- **Task directions**
Copy out the lines of the records below, and only those lines, from the one with "ordered Na₀.₅Li₀.₅Si = 560 360" through the one with "EuN₀.₀₂Si₁.₉₈ = 430 327", exactly as they appear.

- **Data excerpts**
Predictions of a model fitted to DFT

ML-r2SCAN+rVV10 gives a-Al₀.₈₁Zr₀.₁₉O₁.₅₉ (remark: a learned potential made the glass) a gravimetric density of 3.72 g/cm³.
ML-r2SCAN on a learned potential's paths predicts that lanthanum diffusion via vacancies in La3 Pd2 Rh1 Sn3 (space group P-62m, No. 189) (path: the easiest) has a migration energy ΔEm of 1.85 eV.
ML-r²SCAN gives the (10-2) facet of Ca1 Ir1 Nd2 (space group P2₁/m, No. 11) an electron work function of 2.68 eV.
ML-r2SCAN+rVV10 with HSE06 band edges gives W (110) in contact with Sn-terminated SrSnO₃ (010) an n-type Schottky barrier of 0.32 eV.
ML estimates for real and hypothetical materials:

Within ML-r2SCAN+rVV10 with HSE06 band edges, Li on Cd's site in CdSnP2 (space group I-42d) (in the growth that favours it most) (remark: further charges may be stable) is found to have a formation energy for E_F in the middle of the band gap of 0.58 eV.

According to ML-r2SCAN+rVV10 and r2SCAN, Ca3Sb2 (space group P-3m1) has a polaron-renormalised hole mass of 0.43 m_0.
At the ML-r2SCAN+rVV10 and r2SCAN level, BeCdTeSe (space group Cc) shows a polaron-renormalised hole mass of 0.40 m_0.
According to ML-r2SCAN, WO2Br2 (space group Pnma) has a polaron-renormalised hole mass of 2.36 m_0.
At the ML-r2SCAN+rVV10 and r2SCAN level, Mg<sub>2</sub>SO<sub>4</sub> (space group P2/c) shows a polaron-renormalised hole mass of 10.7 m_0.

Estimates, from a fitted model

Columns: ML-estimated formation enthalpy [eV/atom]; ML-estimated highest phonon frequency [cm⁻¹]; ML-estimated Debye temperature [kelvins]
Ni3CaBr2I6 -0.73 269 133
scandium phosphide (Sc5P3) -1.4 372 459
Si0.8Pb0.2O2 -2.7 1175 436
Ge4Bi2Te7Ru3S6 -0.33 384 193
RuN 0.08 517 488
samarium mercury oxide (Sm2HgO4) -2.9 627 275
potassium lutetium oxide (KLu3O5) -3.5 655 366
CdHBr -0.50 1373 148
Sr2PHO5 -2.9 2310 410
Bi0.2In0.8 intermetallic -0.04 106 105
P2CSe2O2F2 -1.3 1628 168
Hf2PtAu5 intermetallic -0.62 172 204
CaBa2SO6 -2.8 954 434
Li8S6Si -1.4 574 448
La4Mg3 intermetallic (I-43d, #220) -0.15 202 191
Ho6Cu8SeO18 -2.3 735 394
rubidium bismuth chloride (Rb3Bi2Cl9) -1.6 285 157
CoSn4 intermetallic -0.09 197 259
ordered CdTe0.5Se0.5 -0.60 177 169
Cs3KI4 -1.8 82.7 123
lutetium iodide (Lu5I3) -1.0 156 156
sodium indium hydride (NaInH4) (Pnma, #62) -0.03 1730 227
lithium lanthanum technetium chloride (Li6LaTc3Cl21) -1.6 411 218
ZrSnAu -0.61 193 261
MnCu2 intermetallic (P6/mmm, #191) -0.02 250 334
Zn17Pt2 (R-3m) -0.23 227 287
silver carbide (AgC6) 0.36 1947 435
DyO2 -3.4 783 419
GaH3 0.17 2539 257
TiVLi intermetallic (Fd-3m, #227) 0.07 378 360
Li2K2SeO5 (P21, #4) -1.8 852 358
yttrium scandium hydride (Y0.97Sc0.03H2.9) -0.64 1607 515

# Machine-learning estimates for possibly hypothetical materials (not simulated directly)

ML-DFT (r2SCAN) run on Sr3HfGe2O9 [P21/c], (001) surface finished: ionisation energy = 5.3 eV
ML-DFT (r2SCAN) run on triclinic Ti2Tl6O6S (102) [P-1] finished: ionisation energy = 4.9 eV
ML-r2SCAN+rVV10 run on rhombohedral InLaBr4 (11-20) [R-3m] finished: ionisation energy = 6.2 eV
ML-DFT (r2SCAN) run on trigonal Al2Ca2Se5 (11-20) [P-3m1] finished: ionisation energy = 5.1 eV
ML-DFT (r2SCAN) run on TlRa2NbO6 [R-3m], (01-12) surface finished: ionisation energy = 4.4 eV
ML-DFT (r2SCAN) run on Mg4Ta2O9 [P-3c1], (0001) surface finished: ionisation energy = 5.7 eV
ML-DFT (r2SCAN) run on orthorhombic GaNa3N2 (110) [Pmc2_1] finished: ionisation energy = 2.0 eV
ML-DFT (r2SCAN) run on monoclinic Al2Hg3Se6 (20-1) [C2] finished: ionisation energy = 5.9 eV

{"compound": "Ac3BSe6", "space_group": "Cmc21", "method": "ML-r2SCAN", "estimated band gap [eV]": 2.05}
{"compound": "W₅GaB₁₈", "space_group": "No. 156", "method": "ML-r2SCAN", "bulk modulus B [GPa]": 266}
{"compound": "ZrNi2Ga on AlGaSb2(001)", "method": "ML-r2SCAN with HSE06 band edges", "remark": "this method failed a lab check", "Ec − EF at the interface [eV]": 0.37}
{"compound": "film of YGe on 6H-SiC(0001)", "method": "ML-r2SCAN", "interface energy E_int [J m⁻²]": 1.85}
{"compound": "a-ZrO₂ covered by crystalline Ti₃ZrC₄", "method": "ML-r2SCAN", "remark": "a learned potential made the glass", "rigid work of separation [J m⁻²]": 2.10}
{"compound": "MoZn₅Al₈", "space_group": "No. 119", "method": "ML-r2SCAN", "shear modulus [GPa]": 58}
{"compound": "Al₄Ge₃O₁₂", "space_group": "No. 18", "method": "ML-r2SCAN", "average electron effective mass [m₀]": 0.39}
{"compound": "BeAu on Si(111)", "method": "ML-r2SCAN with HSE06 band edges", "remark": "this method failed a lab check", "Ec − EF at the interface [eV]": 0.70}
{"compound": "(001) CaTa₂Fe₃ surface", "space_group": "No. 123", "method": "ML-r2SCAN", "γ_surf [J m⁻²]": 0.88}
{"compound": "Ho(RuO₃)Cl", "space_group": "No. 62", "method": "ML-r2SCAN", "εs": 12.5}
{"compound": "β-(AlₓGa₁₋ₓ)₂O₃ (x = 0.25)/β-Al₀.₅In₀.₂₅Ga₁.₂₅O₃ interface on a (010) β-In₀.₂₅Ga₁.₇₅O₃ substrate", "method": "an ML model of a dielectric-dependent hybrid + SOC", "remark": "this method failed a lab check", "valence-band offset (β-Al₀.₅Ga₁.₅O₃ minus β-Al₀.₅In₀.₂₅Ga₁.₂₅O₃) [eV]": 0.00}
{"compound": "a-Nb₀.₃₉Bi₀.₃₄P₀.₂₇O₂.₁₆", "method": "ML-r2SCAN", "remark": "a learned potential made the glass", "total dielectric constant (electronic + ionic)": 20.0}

---

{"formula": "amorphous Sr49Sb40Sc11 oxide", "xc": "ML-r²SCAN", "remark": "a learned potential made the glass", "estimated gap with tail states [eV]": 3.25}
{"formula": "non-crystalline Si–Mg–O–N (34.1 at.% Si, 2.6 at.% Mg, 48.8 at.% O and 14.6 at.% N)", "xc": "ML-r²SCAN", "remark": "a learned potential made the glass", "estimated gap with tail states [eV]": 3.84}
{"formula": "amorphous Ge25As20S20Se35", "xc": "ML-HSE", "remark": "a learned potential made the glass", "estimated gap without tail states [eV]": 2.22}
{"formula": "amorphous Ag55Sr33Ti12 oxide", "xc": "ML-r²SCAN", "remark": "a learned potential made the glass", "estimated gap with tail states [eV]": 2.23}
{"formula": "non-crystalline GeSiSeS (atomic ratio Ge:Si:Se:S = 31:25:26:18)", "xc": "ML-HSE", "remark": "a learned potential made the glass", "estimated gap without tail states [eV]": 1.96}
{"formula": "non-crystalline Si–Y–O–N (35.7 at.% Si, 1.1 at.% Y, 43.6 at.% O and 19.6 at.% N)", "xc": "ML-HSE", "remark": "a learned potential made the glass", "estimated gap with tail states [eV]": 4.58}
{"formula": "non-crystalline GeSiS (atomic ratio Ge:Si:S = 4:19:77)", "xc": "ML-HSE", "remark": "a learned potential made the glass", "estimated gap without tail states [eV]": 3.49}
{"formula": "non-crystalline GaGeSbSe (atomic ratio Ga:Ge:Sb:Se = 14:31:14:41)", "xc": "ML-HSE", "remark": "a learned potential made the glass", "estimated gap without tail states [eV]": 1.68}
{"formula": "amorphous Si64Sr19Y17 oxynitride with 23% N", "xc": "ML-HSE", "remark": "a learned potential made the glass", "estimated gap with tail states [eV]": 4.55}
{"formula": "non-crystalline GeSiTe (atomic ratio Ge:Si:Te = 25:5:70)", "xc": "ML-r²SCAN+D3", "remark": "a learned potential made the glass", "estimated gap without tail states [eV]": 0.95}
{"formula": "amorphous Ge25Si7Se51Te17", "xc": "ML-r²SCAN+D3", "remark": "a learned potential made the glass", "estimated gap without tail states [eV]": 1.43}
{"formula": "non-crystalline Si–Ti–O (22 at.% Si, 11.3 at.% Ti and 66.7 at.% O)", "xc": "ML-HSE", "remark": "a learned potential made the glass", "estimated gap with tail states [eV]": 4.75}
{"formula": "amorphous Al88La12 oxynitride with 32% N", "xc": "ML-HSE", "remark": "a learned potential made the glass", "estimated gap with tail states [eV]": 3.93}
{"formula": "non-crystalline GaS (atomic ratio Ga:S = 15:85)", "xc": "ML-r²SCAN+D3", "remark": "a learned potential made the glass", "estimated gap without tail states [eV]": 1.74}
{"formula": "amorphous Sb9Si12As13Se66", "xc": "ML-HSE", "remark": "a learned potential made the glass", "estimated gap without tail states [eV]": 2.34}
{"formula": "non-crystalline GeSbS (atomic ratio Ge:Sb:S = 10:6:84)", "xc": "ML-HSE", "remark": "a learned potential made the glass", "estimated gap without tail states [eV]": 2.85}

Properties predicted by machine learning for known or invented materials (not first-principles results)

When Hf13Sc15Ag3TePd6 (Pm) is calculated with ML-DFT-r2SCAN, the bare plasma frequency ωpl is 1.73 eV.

---

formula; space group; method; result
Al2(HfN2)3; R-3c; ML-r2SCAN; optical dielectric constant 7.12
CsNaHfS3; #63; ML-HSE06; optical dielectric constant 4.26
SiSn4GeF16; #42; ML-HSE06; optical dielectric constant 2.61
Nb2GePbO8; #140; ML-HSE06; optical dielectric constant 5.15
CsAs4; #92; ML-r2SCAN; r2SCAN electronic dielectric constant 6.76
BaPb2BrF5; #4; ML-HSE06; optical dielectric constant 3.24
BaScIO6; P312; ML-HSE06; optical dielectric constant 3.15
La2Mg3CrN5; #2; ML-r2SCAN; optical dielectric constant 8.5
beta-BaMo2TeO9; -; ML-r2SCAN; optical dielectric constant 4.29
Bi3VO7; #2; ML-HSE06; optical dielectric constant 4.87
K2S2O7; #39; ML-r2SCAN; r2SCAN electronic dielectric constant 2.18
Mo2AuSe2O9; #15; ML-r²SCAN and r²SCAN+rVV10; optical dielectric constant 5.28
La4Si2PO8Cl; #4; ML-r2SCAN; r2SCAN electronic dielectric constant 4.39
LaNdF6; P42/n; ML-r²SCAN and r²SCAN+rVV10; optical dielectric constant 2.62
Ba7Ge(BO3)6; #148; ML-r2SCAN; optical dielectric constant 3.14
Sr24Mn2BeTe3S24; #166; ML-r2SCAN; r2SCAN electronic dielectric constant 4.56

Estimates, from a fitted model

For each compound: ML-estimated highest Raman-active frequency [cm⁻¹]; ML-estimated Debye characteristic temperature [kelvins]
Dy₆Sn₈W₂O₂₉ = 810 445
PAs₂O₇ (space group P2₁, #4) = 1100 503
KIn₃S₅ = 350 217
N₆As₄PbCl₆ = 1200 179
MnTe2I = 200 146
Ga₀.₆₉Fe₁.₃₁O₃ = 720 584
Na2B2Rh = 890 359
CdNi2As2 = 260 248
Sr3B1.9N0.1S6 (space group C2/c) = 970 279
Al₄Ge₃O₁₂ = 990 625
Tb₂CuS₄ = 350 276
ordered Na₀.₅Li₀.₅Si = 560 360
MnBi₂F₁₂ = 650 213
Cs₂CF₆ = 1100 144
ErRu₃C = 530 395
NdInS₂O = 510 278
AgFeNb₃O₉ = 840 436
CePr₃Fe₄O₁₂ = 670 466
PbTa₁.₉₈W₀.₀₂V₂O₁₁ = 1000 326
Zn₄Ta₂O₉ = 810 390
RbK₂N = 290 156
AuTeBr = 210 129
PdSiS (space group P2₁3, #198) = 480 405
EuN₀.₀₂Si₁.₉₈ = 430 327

- **Answer for this exercise**
ordered Na₀.₅Li₀.₅Si = 560 360
MnBi₂F₁₂ = 650 213
Cs₂CF₆ = 1100 144
ErRu₃C = 530 395
NdInS₂O = 510 278
AgFeNb₃O₉ = 840 436
CePr₃Fe₄O₁₂ = 670 466
PbTa₁.₉₈W₀.₀₂V₂O₁₁ = 1000 326
Zn₄Ta₂O₉ = 810 390
RbK₂N = 290 156
AuTeBr = 210 129
PdSiS (space group P2₁3, #198) = 480 405
EuN₀.₀₂Si₁.₉₈ = 430 327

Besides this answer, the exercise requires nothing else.